** WHAT YOU NEED TO DO **
For the records that follow, please set down exactly the lines between the one holding "r2SCAN+U gives MnPdAsO6" and the one holding "r2SCAN+U gives sarcopside-type", inclusive, and only those.

RECORD EXCERPTS Block Start

Simulation summary

r2SCAN predicts that BaMoO$_3$(SeO$_3$) in P2$_1$/c (calculated at 300 K) has an upper cut-off frequency enclosing 50% of the integrated spectral thermal conductivity κ(ω) for 100 nm grains of 45 cm-1 and an upper cut-off frequency enclosing 90% of the integrated spectral thermal conductivity κ(ω) for 100 nm grains of 347 cm-1.
r2SCAN gives BaPr$_2$CoS$_5$ in I4/mcm (calculated at 300 K) an upper cut-off frequency enclosing 50% of the integrated spectral thermal conductivity κ(ω) for 100 nm grains of 50 cm-1 and an upper cut-off frequency enclosing 90% of the integrated spectral thermal conductivity κ(ω) for 100 nm grains of 154 cm-1.
r2SCAN+U gives MnPdAsO6 in C2/c (at 600 K) an upper cut-off frequency enclosing 50% of the integrated spectral thermal conductivity κ(ω) for 100 nm grains of 107 cm-1 and an upper cut-off frequency enclosing 90% of the integrated spectral thermal conductivity κ(ω) for 100 nm grains of 261 cm-1.
r2SCAN+U predicts that CoIn2O4 in Fd-3m (at 600 K) has an upper cut-off frequency enclosing 50% of the integrated spectral thermal conductivity κ(ω) for 100 nm grains of 75 cm-1 and an upper cut-off frequency enclosing 90% of the integrated spectral thermal conductivity κ(ω) for 100 nm grains of 174 cm-1.
r2SCAN+rVV10 predicts that orthorhombic silicon diphosphide in Pnma (calculated at 600 K) has an upper cut-off frequency enclosing 50% of the integrated spectral thermal conductivity κ(ω) for 100 nm grains of 104 cm-1 and an upper cut-off frequency enclosing 90% of the integrated spectral thermal conductivity κ(ω) for 100 nm grains of 202 cm-1.
r2SCAN gives calcium peroxide in Pna2$_1$ (calculated at 300 K) an upper cut-off frequency enclosing 50% of the integrated spectral thermal conductivity κ(ω) for 100 nm grains of 127 cm-1 and an upper cut-off frequency enclosing 90% of the integrated spectral thermal conductivity κ(ω) for 100 nm grains of 258 cm-1.
r2SCAN predicts that NaYMgWO$_6$ in P2$_1$ (calculated at 300 K) has an upper cut-off frequency enclosing 50% of the integrated spectral thermal conductivity κ(ω) for 100 nm grains of 68 cm-1 and an upper cut-off frequency enclosing 90% of the integrated spectral thermal conductivity κ(ω) for 100 nm grains of 187 cm-1.
r2SCAN gives Sr$_3$GeO$_5$ in P4/ncc (calculated at 300 K) an upper cut-off frequency enclosing 50% of the integrated spectral thermal conductivity κ(ω) for 100 nm grains of 64 cm-1 and an upper cut-off frequency enclosing 90% of the integrated spectral thermal conductivity κ(ω) for 100 nm grains of 170 cm-1.
r2SCAN+U gives sarcopside-type cobalt orthophosphate (calculated at 300 K) an upper cut-off frequency enclosing 50% of the integrated spectral thermal conductivity κ(ω) for 100 nm grains of 79 cm-1 and an upper cut-off frequency enclosing 90% of the integrated spectral thermal conductivity κ(ω) for 100 nm grains of 194 cm-1.
r2SCAN+rVV10 predicts that lead zirconium oxide in R$\bar{3}$ (calculated at 600 K) has an upper cut-off frequency enclosing 50% of the integrated spectral thermal conductivity κ(ω) for 100 nm grains of 47 cm-1 and an upper cut-off frequency enclosing 90% of the integrated spectral thermal conductivity κ(ω) for 100 nm grains of 258 cm-1.
r2SCAN+rVV10 gives MnGaAlSe$_4$ in I$\bar{4}$ (calculated at 300 K) an upper cut-off frequency enclosing 50% of the integrated spectral thermal conductivity κ(ω) for 100 nm grains of 49 cm-1 and an upper cut-off frequency enclosing 90% of the integrated spectral thermal conductivity κ(ω) for 100 nm grains of 97 cm-1.
r2SCAN predicts that Ba$_2$Mg$_2$As$_2$O in C2/m (calculated at 300 K) has an upper cut-off frequency enclosing 50% of the integrated spectral thermal conductivity κ(ω) for 100 nm grains of 54 cm-1 and an upper cut-off frequency enclosing 90% of the integrated spectral thermal conductivity κ(ω) for 100 nm grains of 160 cm-1.
r2SCAN+rVV10 gives CsHoCoSe$_3$ in Cmcm (calculated at 600 K) an upper cut-off frequency enclosing 50% of the integrated spectral thermal conductivity κ(ω) for 100 nm grains of 45 cm-1 and an upper cut-off frequency enclosing 90% of the integrated spectral thermal conductivity κ(ω) for 100 nm grains of 107 cm-1.
r2SCAN predicts that Ba$_2$As$_2$O$_5$ in P2$_1$/c (calculated at 300 K) has an upper cut-off frequency enclosing 50% of the integrated spectral thermal conductivity κ(ω) for 100 nm grains of 47 cm-1 and an upper cut-off frequency enclosing 90% of the integrated spectral thermal conductivity κ(ω) for 100 nm grains of 194 cm-1.
r2SCAN+rVV10 gives SrY2Se4 in Cmcm (at 300 K) an upper cut-off frequency enclosing 50% of the integrated spectral thermal conductivity κ(ω) for 100 nm grains of 66 cm-1 and an upper cut-off frequency enclosing 90% of the integrated spectral thermal conductivity κ(ω) for 100 nm grains of 176 cm-1.
r2SCAN+rVV10 predicts that Ba$_2$Cd$_2$As$_3$ in C2/m (calculated at 300 K) has an upper cut-off frequency enclosing 50% of the integrated spectral thermal conductivity κ(ω) for 100 nm grains of 41 cm-1 and an upper cut-off frequency enclosing 90% of the integrated spectral thermal conductivity κ(ω) for 100 nm grains of 96 cm-1.
r2SCAN+rVV10 predicts that Ca$_3$SbP in Pnma (calculated at 600 K) has an upper cut-off frequency enclosing 50% of the integrated spectral thermal conductivity κ(ω) for 100 nm grains of 128 cm-1 and an upper cut-off frequency enclosing 90% of the integrated spectral thermal conductivity κ(ω) for 100 nm grains of 246 cm-1.
r2SCAN predicts that Rb$_2$LiPO$_4$ in Cmc2$_1$ (calculated at 300 K) has an upper cut-off frequency enclosing 50% of the integrated spectral thermal conductivity κ(ω) for 100 nm grains of 48 cm-1 and an upper cut-off frequency enclosing 90% of the integrated spectral thermal conductivity κ(ω) for 100 nm grains of 174 cm-1.
r2SCAN+U predicts that 2H-cesium nickel trifluoride (calculated at 300 K) has an upper cut-off frequency enclosing 50% of the integrated spectral thermal conductivity κ(ω) for 100 nm grains of 143 cm-1 and an upper cut-off frequency enclosing 90% of the integrated spectral thermal conductivity κ(ω) for 100 nm grains of 269 cm-1.
r2SCAN+rVV10 predicts that SrCaZnSbAs in Cmc2$_1$ (calculated at 300 K) has an upper cut-off frequency enclosing 50% of the integrated spectral thermal conductivity κ(ω) for 100 nm grains of 51 cm-1 and an upper cut-off frequency enclosing 90% of the integrated spectral thermal conductivity κ(ω) for 100 nm grains of 151 cm-1.
r2SCAN gives Ca$_2$YBiO$_6$ in R3 (calculated at 300 K) an upper cut-off frequency enclosing 50% of the integrated spectral thermal conductivity κ(ω) for 100 nm grains of 77 cm-1 and an upper cut-off frequency enclosing 90% of the integrated spectral thermal conductivity κ(ω) for 100 nm grains of 189 cm-1.
r2SCAN+rVV10 predicts that PtSeS in P2$_1$/m (calculated at 300 K) has an upper cut-off frequency enclosing 50% of the integrated spectral thermal conductivity κ(ω) for 100 nm grains of 84 cm-1 and an upper cut-off frequency enclosing 90% of the integrated spectral thermal conductivity κ(ω) for 100 nm grains of 139 cm-1.
r2SCAN gives sodium cadmium phosphate in Pnma (calculated at 300 K) an upper cut-off frequency enclosing 50% of the integrated spectral thermal conductivity κ(ω) for 100 nm grains of 64 cm-1 and an upper cut-off frequency enclosing 90% of the integrated spectral thermal conductivity κ(ω) for 100 nm grains of 177 cm-1.
r2SCAN+rVV10 gives InSnTe in R$\bar{3}$m (calculated at 300 K) an upper cut-off frequency enclosing 50% of the integrated spectral thermal conductivity κ(ω) for 100 nm grains of 38 cm-1 and an upper cut-off frequency enclosing 90% of the integrated spectral thermal conductivity κ(ω) for 100 nm grains of 63 cm-1.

RECORD EXCERPTS Block End

** RESPONSE BOX **
r2SCAN+U gives MnPdAsO6 in C2/c (at 600 K) an upper cut-off frequency enclosing 50% of the integrated spectral thermal conductivity κ(ω) for 100 nm grains of 107 cm-1 and an upper cut-off frequency enclosing 90% of the integrated spectral thermal conductivity κ(ω) for 100 nm grains of 261 cm-1.
r2SCAN+U predicts that CoIn2O4 in Fd-3m (at 600 K) has an upper cut-off frequency enclosing 50% of the integrated spectral thermal conductivity κ(ω) for 100 nm grains of 75 cm-1 and an upper cut-off frequency enclosing 90% of the integrated spectral thermal conductivity κ(ω) for 100 nm grains of 174 cm-1.
r2SCAN+rVV10 predicts that orthorhombic silicon diphosphide in Pnma (calculated at 600 K) has an upper cut-off frequency enclosing 50% of the integrated spectral thermal conductivity κ(ω) for 100 nm grains of 104 cm-1 and an upper cut-off frequency enclosing 90% of the integrated spectral thermal conductivity κ(ω) for 100 nm grains of 202 cm-1.
r2SCAN gives calcium peroxide in Pna2$_1$ (calculated at 300 K) an upper cut-off frequency enclosing 50% of the integrated spectral thermal conductivity κ(ω) for 100 nm grains of 127 cm-1 and an upper cut-off frequency enclosing 90% of the integrated spectral thermal conductivity κ(ω) for 100 nm grains of 258 cm-1.
r2SCAN predicts that NaYMgWO$_6$ in P2$_1$ (calculated at 300 K) has an upper cut-off frequency enclosing 50% of the integrated spectral thermal conductivity κ(ω) for 100 nm grains of 68 cm-1 and an upper cut-off frequency enclosing 90% of the integrated spectral thermal conductivity κ(ω) for 100 nm grains of 187 cm-1.
r2SCAN gives Sr$_3$GeO$_5$ in P4/ncc (calculated at 300 K) an upper cut-off frequency enclosing 50% of the integrated spectral thermal conductivity κ(ω) for 100 nm grains of 64 cm-1 and an upper cut-off frequency enclosing 90% of the integrated spectral thermal conductivity κ(ω) for 100 nm grains of 170 cm-1.
r2SCAN+U gives sarcopside-type cobalt orthophosphate (calculated at 300 K) an upper cut-off frequency enclosing 50% of the integrated spectral thermal conductivity κ(ω) for 100 nm grains of 79 cm-1 and an upper cut-off frequency enclosing 90% of the integrated spectral thermal conductivity κ(ω) for 100 nm grains of 194 cm-1.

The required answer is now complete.